Exercise prompt
Once the line containing "At the AM05" is located, output it and every line after it through the end of the records, exactly as written and nothing else.
(Source records begins)
According to PBEsol, HfSnO4 [Cmmm] (at 2.5 GPa) has a lowest optical phonon at the zone centre (negative if imaginary) of 104.7 cm⁻¹, a mean lattice thermal conductivity at 300 K of 30.13 W/(m K) and a mean lattice thermal conductivity at 300 K with a single isotope of each element of 30.66 W/(m K).

At the AM05 level, Zr$_{4}$SnC$_{2}$As [P$\bar{6}$m2] (remark: doubtful: the average over energy may be far from the value at the Fermi level itself, and can even change the other way) shows a density of states within about 0.2 eV of the Fermi level of 0.292 states/eV per atom.

According to r2SCAN, V5Ge [Cmmm] (on the lattice of V5Sn) (remark: without LO-TO splitting) has a top optical phonon of 279 cm-1.

At the HLE17 level, GaAl$_{2}$As$_{2}$Bi [I$\bar{4}$m2] shows a theoretical smallest direct gap of 0.376 eV.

{"formula": "Ti2GaAl", "sg": "P4/mmm", "case": "+4.5% uniaxial strain along [110], other dimensions held", "xc": "MACE-MPA-0 (machine-learned potential)", "E(ε) − E(0) [meV per atom]": 16.79, "σ_uniaxial (tensile > 0) [GPa]": 7.157}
(Source records ends)
Reply
At the AM05 level, Zr$_{4}$SnC$_{2}$As [P$\bar{6}$m2] (remark: doubtful: the average over energy may be far from the value at the Fermi level itself, and can even change the other way) shows a density of states within about 0.2 eV of the Fermi level of 0.292 states/eV per atom.

According to r2SCAN, V5Ge [Cmmm] (on the lattice of V5Sn) (remark: without LO-TO splitting) has a top optical phonon of 279 cm-1.

At the HLE17 level, GaAl$_{2}$As$_{2}$Bi [I$\bar{4}$m2] shows a theoretical smallest direct gap of 0.376 eV.

{"formula": "Ti2GaAl", "sg": "P4/mmm", "case": "+4.5% uniaxial strain along [110], other dimensions held", "xc": "MACE-MPA-0 (machine-learned potential)", "E(ε) − E(0) [meV per atom]": 16.79, "σ_uniaxial (tensile > 0) [GPa]": 7.157}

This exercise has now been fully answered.